▶ _What the exercise asks_
Output nothing but the lines from the first line of the entries to the line with "Fe 8.197 6.634 8.32", inclusive, exactly as they read.

▶ _Source data_
Relaxed surfaces of ScFe2SiC (Cmcm)

Miller indices refer to the conventional cell with roughly a = 3.6 Å, b = 10.3 Å, c = 6.6 Å. A slab's termination, or an adsorbate's site, needn't be the most stable one. Unless it was free, the lattice is the bulk crystal's, which may come from another functional.

A (112) slab (16 C, 32 Fe, 16 Sc and 16 Si atoms), relaxed in r2SCAN:
80
Lattice="9.6634 0 0 2.3705 10.9035 0 0 0 23.2322" pbc="T T F"
Si 1.151 2.457 7.392
Si 2.336 7.909 7.392
Fe 3.255 3.273 7.619
Fe 4.44 8.725 7.618
Fe 8.716 3.104 8.002
C 8.446 4.883 7.998
Fe 9.902 8.556 8.002
C 9.631 10.335 7.998
C 3.63 4.937 8.051
C 4.816 10.389 8.051
Sc 6.065 4.554 8.152
Sc 1.208 5.272 8.233
Sc 7.251 10.005 8.152
Sc 2.393 10.724 8.232
Fe 7.012 1.183 8.32
Fe 8.197 6.634 8.32
Si 4.88 1.915 8.444
Si 6.065 7.367 8.444
Fe 2.698 1.124 8.706
Fe 3.883 6.576 8.706
Fe 1.026 2.734 9.772
Fe 2.211 8.186 9.772
Si 8.532 1.872 9.905
Si 9.717 7.324 9.906
Fe 6.37 2.611 10.261
Fe 7.555 8.063 10.261
Sc 3.704 4.004 10.379
C 1.284 4.375 10.429
C 6.102 4.391 10.445
Sc 4.889 9.455 10.378
C 2.469 9.827 10.429
C 7.287 9.843 10.444
Fe 4.693 0.722 10.54
Sc 8.52 4.736 10.545
Fe 5.878 6.174 10.54
Sc 9.705 10.188 10.545
Si 2.517 1.39 10.996
Si 3.702 6.842 10.996
Fe 0.361 0.57 11.059
Fe 1.546 6.022 11.059
Si 6.143 1.386 12.236
Fe 8.299 2.206 12.173
Si 7.328 6.838 12.236
Fe 9.484 7.658 12.173
Fe 3.967 2.054 12.692
Sc 1.325 3.492 12.687
Fe 5.152 7.505 12.692
Sc 2.51 8.944 12.687
C 3.743 3.837 12.788
C 8.561 3.852 12.803
C 4.928 9.289 12.788
C 9.746 9.304 12.803
Sc 6.141 4.225 12.854
Sc 7.326 9.676 12.854
Fe 2.29 0.165 12.971
Fe 3.476 5.617 12.971
Si 9.791 0.904 13.327
Si 10.977 6.356 13.326
Fe 7.634 0.042 13.46
Fe 8.819 5.494 13.46
Fe 5.962 1.652 14.526
Fe 7.147 7.104 14.526
Si 3.78 0.861 14.788
Si 4.965 6.313 14.788
Fe 1.648 1.594 14.912
Fe 2.833 7.045 14.912
Sc 8.637 2.956 15
Sc 9.823 8.407 15
Sc 3.78 3.674 15.081
Sc 4.965 9.126 15.081
C 1.399 3.345 15.234
C 6.215 3.291 15.181
Fe 1.129 5.124 15.231
C 7.4 8.743 15.181
C 2.584 8.797 15.234
Fe 2.314 10.576 15.231
Fe 6.59 4.955 15.614
Fe 7.776 10.406 15.613
Si 7.509 0.319 15.841
Si 8.694 5.771 15.841

A (112) slab with H added as an adsorbate (16 C, 32 Fe, 1 H, 16 Sc and 16 Si atoms, net moment 0.2 μB), relaxed in r2SCAN with the first 40 atoms held:
81
Lattice="9.6634 0 0 2.3705 10.9035 0 0 0 23.2322" pbc="T T F"
Si 1.151 2.457 6.142
Si 2.336 7.909 6.142
Fe 3.255 3.273 6.369
Fe 4.44 8.725 6.368
C 8.446 4.883 6.748
C 9.631 10.335 6.748
Fe 8.716 3.104 6.752
C 3.63 4.937 6.801
Fe 9.902 8.556 6.752
C 4.816 10.389 6.801
Sc 6.065 4.554 6.902
Sc 7.251 10.005 6.902
Sc 1.208 5.272 6.983
Sc 2.393 10.724 6.982
Fe 7.012 1.183 7.07
Fe 8.197 6.634 7.07
Si 4.88 1.915 7.194
Si 6.065 7.367 7.194
Fe 2.698 1.124 7.456
Fe 3.883 6.576 7.456
Fe 1.026 2.734 8.522
Fe 2.211 8.186 8.522
Si 8.532 1.872 8.655
Si 9.717 7.324 8.656
Fe 6.37 2.611 9.011
Fe 7.555 8.063 9.011
Sc 3.704 4.004 9.129
Sc 4.889 9.455 9.128
C 1.284 4.375 9.179
C 6.102 4.391 9.195
C 2.469 9.827 9.179
C 7.287 9.843 9.194
Fe 4.693 0.722 9.29
Sc 8.52 4.736 9.295
Fe 5.878 6.174 9.29
Sc 9.705 10.188 9.295
Si 2.517 1.39 9.746
Si 3.702 6.842 9.746
Fe 0.361 0.57 9.809
Fe 1.546 6.022 9.809
Fe 8.314 2.205 10.925
Fe 9.475 7.652 10.919
Si 6.161 1.384 10.987
Si 7.316 6.841 10.99
Fe 3.987 2.056 11.419
Sc 1.328 3.474 11.448
Sc 2.494 8.946 11.429
C 3.748 3.835 11.532
Fe 5.135 7.504 11.459
C 9.737 9.296 11.549
C 8.56 3.852 11.554
Sc 6.139 4.224 11.602
C 4.917 9.294 11.551
Sc 7.317 9.676 11.613
Fe 2.299 0.173 11.702
Fe 3.47 5.616 11.721
Si 9.797 0.895 12.086
Si 10.965 6.345 12.072
Fe 7.643 0.032 12.203
Fe 8.803 5.495 12.212
Fe 5.965 1.642 13.272
Fe 7.122 7.104 13.287
Si 3.787 0.878 13.504
Si 4.943 6.319 13.567
Fe 2.814 7.048 13.646
Fe 1.63 1.543 13.744
Sc 8.627 2.951 13.748
Sc 9.79 8.388 13.742
Sc 3.774 3.669 13.82
Sc 4.911 9.168 13.844
C 6.215 3.281 13.926
C 7.364 8.749 13.932
C 1.397 3.32 13.953
Fe 1.116 5.099 13.963
C 2.532 8.782 13.96
Fe 2.308 10.561 14.027
Fe 6.575 4.946 14.361
Fe 7.752 10.405 14.376
Si 7.497 0.289 14.566
Si 8.68 5.756 14.588
H 1.275 0.227 14.829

▶ _Answer space_
Relaxed surfaces of ScFe2SiC (Cmcm)

Miller indices refer to the conventional cell with roughly a = 3.6 Å, b = 10.3 Å, c = 6.6 Å. A slab's termination, or an adsorbate's site, needn't be the most stable one. Unless it was free, the lattice is the bulk crystal's, which may come from another functional.

A (112) slab (16 C, 32 Fe, 16 Sc and 16 Si atoms), relaxed in r2SCAN:
80
Lattice="9.6634 0 0 2.3705 10.9035 0 0 0 23.2322" pbc="T T F"
Si 1.151 2.457 7.392
Si 2.336 7.909 7.392
Fe 3.255 3.273 7.619
Fe 4.44 8.725 7.618
Fe 8.716 3.104 8.002
C 8.446 4.883 7.998
Fe 9.902 8.556 8.002
C 9.631 10.335 7.998
C 3.63 4.937 8.051
C 4.816 10.389 8.051
Sc 6.065 4.554 8.152
Sc 1.208 5.272 8.233
Sc 7.251 10.005 8.152
Sc 2.393 10.724 8.232
Fe 7.012 1.183 8.32
Fe 8.197 6.634 8.32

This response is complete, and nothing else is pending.